## Problem:
Transcribe, word for word and without additions, each line below from the one containing "O 13.115 0.656 8.037" through the one containing "Sr 9.573 7.727 12.589", both ends included.

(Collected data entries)
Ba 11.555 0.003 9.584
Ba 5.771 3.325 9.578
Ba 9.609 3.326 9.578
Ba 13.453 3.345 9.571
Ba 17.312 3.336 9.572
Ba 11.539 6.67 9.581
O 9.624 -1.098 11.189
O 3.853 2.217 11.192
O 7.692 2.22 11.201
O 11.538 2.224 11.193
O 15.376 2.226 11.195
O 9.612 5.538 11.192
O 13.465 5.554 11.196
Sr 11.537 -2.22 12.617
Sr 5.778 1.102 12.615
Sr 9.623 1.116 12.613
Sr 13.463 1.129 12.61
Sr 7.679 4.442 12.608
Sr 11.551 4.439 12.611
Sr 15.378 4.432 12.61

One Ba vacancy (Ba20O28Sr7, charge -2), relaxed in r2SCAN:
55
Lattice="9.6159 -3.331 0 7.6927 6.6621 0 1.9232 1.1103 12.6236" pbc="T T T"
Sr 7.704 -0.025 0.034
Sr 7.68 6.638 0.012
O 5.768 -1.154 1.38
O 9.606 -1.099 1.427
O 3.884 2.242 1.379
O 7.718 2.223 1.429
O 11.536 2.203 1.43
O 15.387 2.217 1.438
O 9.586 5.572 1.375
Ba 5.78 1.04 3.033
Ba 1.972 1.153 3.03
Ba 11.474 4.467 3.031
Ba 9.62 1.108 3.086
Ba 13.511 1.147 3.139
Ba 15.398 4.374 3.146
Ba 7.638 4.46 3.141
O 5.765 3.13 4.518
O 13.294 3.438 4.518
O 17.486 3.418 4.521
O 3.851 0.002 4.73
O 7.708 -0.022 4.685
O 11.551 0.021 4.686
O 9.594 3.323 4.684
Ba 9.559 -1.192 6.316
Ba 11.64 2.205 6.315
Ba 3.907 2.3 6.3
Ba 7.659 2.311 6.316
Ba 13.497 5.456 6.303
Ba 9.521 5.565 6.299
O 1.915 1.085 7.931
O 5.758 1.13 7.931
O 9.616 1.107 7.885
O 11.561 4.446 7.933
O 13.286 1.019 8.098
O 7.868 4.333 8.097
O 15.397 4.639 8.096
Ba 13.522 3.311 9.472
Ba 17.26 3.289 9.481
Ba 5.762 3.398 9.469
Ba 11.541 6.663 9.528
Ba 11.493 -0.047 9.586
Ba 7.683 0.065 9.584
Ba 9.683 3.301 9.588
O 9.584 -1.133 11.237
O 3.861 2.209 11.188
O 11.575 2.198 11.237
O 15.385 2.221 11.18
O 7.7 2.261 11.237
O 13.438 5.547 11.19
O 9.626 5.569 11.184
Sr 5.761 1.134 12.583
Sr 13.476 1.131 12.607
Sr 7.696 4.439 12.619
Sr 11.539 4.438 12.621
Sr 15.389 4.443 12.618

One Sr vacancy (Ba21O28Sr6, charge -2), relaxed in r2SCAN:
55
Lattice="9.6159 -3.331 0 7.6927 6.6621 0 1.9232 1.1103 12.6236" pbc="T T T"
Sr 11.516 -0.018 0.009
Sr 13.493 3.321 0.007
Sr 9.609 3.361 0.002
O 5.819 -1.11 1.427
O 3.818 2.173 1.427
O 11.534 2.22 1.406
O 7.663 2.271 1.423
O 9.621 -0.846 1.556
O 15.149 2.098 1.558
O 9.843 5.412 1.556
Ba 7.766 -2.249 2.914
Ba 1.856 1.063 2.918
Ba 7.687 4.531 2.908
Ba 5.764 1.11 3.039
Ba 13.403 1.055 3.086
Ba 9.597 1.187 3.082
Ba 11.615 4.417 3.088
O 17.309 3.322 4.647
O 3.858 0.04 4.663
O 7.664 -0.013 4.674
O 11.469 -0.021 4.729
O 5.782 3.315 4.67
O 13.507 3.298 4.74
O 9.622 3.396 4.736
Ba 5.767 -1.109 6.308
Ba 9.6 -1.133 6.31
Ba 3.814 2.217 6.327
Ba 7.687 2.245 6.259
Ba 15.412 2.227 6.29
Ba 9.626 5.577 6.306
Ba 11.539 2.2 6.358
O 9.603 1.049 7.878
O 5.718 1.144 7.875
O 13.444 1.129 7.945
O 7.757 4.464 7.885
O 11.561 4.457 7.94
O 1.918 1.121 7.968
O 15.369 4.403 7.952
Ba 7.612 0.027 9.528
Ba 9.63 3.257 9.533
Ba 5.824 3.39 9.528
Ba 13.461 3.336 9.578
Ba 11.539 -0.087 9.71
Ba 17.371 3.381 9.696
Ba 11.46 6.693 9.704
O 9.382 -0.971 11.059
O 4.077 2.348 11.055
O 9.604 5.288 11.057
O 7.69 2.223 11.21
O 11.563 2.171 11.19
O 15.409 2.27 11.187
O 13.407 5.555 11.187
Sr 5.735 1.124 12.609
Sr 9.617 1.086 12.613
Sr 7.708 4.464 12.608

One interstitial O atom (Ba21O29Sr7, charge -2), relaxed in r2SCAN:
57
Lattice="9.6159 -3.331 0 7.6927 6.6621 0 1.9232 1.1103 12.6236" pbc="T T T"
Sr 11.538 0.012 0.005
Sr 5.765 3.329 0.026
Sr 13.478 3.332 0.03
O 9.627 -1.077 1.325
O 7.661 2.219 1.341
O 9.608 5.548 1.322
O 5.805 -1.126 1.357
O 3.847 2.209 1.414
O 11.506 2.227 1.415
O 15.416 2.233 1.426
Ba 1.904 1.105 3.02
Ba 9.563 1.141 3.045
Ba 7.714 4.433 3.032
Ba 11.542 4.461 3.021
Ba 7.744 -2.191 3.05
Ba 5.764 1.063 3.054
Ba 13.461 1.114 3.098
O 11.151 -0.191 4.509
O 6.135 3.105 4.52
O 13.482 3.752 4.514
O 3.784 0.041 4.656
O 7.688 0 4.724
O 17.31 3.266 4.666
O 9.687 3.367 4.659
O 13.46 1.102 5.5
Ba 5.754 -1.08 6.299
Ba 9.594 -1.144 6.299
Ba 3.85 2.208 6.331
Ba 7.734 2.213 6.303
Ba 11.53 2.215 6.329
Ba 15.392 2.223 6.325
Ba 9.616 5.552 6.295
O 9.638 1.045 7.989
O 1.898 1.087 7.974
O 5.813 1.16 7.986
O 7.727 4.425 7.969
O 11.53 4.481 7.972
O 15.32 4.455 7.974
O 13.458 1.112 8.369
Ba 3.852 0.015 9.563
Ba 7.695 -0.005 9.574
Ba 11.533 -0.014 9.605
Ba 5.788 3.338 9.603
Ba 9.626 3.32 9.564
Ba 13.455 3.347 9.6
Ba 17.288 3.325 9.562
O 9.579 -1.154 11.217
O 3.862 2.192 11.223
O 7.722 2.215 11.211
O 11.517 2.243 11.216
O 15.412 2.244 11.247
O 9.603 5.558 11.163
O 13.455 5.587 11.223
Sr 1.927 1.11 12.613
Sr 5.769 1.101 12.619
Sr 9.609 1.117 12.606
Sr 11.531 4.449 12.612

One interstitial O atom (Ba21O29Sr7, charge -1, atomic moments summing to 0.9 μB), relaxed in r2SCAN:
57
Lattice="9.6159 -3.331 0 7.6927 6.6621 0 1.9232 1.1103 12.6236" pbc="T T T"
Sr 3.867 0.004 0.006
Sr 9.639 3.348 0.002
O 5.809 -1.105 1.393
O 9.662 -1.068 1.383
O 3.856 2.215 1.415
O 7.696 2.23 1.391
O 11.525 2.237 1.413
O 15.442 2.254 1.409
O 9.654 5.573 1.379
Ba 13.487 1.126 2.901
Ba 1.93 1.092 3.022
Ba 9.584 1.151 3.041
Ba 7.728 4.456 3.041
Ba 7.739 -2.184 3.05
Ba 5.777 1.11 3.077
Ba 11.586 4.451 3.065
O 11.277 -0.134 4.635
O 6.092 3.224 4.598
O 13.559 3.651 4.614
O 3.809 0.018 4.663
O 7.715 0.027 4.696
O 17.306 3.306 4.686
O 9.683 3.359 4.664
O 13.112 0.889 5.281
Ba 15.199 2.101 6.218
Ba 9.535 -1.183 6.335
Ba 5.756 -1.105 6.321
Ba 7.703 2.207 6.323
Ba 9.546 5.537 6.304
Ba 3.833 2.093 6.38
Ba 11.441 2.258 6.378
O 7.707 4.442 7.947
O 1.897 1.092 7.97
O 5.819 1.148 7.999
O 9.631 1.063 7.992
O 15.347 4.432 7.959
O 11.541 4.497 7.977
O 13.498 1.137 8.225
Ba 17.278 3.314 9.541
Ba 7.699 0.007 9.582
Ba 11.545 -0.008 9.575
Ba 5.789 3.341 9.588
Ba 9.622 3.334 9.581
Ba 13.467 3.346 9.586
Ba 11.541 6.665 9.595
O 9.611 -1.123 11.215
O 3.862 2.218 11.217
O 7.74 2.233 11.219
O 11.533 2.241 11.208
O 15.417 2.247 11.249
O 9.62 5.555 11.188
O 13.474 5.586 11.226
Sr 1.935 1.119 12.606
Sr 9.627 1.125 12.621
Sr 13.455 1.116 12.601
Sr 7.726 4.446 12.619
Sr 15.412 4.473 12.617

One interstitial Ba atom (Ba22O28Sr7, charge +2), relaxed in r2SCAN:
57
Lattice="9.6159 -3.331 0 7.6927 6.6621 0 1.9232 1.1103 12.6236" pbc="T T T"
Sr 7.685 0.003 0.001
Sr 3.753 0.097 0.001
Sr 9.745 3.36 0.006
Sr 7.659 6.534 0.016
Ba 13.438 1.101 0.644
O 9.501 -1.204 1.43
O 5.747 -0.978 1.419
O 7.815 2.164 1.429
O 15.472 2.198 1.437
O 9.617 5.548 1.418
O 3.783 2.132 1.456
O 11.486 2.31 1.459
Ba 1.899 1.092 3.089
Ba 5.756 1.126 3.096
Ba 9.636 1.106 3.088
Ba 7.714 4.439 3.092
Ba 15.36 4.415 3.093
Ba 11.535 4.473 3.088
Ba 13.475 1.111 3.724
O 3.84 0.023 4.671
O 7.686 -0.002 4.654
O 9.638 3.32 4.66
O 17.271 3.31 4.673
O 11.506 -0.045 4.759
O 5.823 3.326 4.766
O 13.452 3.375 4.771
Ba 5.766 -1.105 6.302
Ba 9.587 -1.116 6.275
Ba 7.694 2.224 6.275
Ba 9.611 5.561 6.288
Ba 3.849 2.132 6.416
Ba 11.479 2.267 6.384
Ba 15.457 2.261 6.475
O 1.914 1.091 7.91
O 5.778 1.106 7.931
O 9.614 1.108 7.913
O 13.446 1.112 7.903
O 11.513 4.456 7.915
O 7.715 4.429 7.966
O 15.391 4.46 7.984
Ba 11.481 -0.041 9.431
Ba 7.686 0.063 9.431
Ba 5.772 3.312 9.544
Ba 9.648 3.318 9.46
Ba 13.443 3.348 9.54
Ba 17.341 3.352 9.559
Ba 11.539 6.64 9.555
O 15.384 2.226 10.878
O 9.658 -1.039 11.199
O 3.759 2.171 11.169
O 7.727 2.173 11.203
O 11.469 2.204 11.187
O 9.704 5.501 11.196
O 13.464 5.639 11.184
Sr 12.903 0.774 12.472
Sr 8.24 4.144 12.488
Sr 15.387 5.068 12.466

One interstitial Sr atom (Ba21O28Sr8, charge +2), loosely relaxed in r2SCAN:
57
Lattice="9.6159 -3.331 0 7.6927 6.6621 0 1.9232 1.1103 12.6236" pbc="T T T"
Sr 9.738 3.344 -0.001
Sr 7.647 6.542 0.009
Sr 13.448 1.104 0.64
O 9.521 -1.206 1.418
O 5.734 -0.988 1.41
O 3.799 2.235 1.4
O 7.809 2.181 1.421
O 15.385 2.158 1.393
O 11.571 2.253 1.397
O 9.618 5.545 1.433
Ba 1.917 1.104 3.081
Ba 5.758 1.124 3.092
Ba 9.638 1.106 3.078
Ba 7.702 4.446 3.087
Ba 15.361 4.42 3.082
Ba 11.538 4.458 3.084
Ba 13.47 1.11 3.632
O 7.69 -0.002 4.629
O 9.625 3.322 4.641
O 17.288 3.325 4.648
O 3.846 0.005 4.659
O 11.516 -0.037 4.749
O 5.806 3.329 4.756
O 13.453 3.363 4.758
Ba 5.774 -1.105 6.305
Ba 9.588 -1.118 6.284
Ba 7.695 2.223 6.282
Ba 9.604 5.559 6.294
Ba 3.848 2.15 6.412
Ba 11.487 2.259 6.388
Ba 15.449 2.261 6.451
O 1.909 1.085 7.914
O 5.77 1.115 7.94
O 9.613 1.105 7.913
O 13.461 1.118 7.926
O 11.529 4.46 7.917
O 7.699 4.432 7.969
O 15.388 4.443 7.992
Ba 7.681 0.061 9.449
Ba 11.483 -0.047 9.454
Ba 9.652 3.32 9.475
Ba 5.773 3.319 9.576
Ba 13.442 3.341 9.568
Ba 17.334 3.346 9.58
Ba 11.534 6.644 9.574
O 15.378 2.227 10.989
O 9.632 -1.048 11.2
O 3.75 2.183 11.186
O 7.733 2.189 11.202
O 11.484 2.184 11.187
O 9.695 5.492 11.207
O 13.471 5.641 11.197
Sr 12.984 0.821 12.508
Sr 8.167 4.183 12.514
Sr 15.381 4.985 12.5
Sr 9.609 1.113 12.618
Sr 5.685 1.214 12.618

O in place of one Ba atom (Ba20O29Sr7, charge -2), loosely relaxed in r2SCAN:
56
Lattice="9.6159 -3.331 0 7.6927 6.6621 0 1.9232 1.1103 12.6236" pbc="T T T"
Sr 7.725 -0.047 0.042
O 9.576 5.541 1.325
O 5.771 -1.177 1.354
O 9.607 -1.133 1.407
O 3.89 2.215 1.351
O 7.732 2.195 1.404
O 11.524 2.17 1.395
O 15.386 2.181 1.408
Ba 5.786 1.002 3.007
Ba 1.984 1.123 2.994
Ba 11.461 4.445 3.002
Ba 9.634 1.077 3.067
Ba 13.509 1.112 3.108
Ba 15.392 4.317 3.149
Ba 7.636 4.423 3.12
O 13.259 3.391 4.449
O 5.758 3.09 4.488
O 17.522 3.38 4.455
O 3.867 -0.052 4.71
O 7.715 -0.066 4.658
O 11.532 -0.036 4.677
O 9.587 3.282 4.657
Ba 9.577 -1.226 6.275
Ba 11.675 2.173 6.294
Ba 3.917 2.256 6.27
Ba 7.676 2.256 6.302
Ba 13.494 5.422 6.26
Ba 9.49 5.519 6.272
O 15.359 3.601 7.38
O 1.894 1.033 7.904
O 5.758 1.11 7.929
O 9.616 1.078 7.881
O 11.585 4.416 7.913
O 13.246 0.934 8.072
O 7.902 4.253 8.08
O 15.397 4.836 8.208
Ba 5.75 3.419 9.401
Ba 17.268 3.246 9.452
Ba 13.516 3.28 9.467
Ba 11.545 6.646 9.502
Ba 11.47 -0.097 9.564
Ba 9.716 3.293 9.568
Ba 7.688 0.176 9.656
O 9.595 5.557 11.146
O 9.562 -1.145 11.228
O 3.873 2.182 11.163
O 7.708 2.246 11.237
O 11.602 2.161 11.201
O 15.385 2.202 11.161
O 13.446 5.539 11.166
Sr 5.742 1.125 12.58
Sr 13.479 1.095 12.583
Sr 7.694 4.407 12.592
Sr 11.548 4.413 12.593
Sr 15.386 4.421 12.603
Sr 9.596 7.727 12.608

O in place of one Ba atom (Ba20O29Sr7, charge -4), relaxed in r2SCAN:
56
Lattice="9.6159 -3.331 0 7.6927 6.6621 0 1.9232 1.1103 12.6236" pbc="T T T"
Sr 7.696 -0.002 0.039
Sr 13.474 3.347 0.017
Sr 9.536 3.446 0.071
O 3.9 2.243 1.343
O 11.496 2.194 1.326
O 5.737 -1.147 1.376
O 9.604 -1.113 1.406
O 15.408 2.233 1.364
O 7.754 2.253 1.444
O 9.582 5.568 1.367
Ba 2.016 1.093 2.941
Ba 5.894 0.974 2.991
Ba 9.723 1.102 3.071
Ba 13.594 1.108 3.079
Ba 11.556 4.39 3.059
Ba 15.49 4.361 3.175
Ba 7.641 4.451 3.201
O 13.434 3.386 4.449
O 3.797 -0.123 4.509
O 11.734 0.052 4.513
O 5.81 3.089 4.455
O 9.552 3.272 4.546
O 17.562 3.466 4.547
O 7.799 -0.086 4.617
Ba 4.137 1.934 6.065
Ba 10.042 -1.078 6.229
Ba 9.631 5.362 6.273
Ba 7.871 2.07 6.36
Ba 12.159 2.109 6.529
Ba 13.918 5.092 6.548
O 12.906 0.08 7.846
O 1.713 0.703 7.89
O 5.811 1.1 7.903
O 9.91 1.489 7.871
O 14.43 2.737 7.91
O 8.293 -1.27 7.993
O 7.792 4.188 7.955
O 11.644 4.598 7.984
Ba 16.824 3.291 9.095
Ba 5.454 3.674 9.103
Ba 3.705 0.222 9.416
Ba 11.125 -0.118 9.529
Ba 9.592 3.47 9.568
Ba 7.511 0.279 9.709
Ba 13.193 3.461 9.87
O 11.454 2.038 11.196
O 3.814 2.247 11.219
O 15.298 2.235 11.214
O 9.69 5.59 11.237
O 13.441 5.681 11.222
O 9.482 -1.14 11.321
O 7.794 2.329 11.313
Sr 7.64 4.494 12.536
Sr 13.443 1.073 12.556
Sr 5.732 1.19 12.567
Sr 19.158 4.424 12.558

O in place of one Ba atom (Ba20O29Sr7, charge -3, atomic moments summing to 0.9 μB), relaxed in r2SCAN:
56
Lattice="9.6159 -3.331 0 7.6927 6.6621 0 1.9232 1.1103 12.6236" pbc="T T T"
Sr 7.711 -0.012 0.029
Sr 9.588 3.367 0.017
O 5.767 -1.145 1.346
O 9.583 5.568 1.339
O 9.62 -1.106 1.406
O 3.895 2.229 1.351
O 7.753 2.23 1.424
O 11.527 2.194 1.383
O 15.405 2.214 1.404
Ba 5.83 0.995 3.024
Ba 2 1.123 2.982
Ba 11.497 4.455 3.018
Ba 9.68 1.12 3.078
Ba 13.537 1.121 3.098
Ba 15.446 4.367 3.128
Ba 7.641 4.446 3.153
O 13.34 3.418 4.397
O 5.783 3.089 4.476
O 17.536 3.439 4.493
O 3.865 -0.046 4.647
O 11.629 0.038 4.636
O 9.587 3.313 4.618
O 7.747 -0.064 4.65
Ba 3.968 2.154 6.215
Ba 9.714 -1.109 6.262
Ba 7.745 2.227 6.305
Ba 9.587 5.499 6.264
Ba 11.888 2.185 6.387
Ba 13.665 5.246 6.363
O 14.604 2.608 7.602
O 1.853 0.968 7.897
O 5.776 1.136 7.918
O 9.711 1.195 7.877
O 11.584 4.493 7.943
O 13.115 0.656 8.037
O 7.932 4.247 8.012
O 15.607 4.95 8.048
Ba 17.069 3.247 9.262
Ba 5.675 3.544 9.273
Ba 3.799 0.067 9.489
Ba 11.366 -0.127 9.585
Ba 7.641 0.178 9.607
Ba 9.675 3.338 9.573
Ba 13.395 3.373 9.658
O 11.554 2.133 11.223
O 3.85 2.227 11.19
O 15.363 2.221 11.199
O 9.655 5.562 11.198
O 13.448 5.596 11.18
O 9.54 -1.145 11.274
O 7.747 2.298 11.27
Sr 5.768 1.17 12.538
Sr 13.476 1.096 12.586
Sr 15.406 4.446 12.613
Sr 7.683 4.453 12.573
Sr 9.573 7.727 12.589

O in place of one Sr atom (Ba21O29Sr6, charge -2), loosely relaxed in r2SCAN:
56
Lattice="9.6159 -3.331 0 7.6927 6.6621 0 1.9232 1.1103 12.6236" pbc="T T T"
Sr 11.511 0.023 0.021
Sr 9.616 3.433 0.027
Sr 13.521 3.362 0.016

## Answer section:
O 13.115 0.656 8.037
O 7.932 4.247 8.012
O 15.607 4.95 8.048
Ba 17.069 3.247 9.262
Ba 5.675 3.544 9.273
Ba 3.799 0.067 9.489
Ba 11.366 -0.127 9.585
Ba 7.641 0.178 9.607
Ba 9.675 3.338 9.573
Ba 13.395 3.373 9.658
O 11.554 2.133 11.223
O 3.85 2.227 11.19
O 15.363 2.221 11.199
O 9.655 5.562 11.198
O 13.448 5.596 11.18
O 9.54 -1.145 11.274
O 7.747 2.298 11.27
Sr 5.768 1.17 12.538
Sr 13.476 1.096 12.586
Sr 15.406 4.446 12.613
Sr 7.683 4.453 12.573
Sr 9.573 7.727 12.589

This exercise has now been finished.